*EXERCISE DESCRIPTION*
From the data that follows, print exactly the lines starting at the one containing "Within MACE-MPA-0 (machine-learned" and ending at the one containing "ZrPd2Cu (Pmmn) was"; include both of them and nothing more.

(Items listed in a dataset)
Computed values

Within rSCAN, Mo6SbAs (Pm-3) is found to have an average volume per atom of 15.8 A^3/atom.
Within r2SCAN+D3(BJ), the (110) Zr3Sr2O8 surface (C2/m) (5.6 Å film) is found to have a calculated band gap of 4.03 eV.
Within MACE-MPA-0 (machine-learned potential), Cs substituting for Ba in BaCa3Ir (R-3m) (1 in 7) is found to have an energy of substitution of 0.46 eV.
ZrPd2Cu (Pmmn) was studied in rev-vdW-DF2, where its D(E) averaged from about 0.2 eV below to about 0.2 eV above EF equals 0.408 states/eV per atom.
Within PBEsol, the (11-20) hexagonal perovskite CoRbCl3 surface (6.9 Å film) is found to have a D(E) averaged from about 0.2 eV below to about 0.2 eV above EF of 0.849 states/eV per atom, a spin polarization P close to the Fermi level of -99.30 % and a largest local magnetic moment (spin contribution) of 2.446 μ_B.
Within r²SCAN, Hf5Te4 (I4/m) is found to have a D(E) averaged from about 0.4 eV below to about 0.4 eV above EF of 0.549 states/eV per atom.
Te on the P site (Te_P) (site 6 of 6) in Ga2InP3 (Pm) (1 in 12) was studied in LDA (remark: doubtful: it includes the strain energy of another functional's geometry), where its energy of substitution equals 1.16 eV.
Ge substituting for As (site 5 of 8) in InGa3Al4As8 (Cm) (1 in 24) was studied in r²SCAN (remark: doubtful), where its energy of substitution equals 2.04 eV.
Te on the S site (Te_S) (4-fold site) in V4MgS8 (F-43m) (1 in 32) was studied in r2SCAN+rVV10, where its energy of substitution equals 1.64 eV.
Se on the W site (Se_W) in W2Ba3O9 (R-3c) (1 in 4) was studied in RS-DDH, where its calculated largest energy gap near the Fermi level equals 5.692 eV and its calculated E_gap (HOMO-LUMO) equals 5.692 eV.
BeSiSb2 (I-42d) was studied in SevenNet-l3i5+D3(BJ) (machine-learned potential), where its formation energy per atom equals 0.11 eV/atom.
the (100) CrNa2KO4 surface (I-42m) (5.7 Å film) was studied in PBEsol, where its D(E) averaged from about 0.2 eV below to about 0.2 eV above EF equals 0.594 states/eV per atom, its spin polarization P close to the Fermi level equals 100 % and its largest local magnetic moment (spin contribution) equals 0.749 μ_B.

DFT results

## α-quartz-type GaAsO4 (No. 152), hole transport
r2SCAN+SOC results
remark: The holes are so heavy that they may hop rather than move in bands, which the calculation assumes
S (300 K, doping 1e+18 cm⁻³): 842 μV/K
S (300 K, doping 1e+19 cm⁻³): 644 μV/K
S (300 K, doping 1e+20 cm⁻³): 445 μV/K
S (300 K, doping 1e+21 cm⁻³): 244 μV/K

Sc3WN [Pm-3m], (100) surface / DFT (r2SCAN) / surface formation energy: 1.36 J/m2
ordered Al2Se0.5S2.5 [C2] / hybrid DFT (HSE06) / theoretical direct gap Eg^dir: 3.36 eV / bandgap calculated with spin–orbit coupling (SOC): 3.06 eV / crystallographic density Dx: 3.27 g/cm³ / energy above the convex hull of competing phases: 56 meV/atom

*EXERCISE OUTPUT*
Within MACE-MPA-0 (machine-learned potential), Cs substituting for Ba in BaCa3Ir (R-3m) (1 in 7) is found to have an energy of substitution of 0.46 eV.
ZrPd2Cu (Pmmn) was studied in rev-vdW-DF2, where its D(E) averaged from about 0.2 eV below to about 0.2 eV above EF equals 0.408 states/eV per atom.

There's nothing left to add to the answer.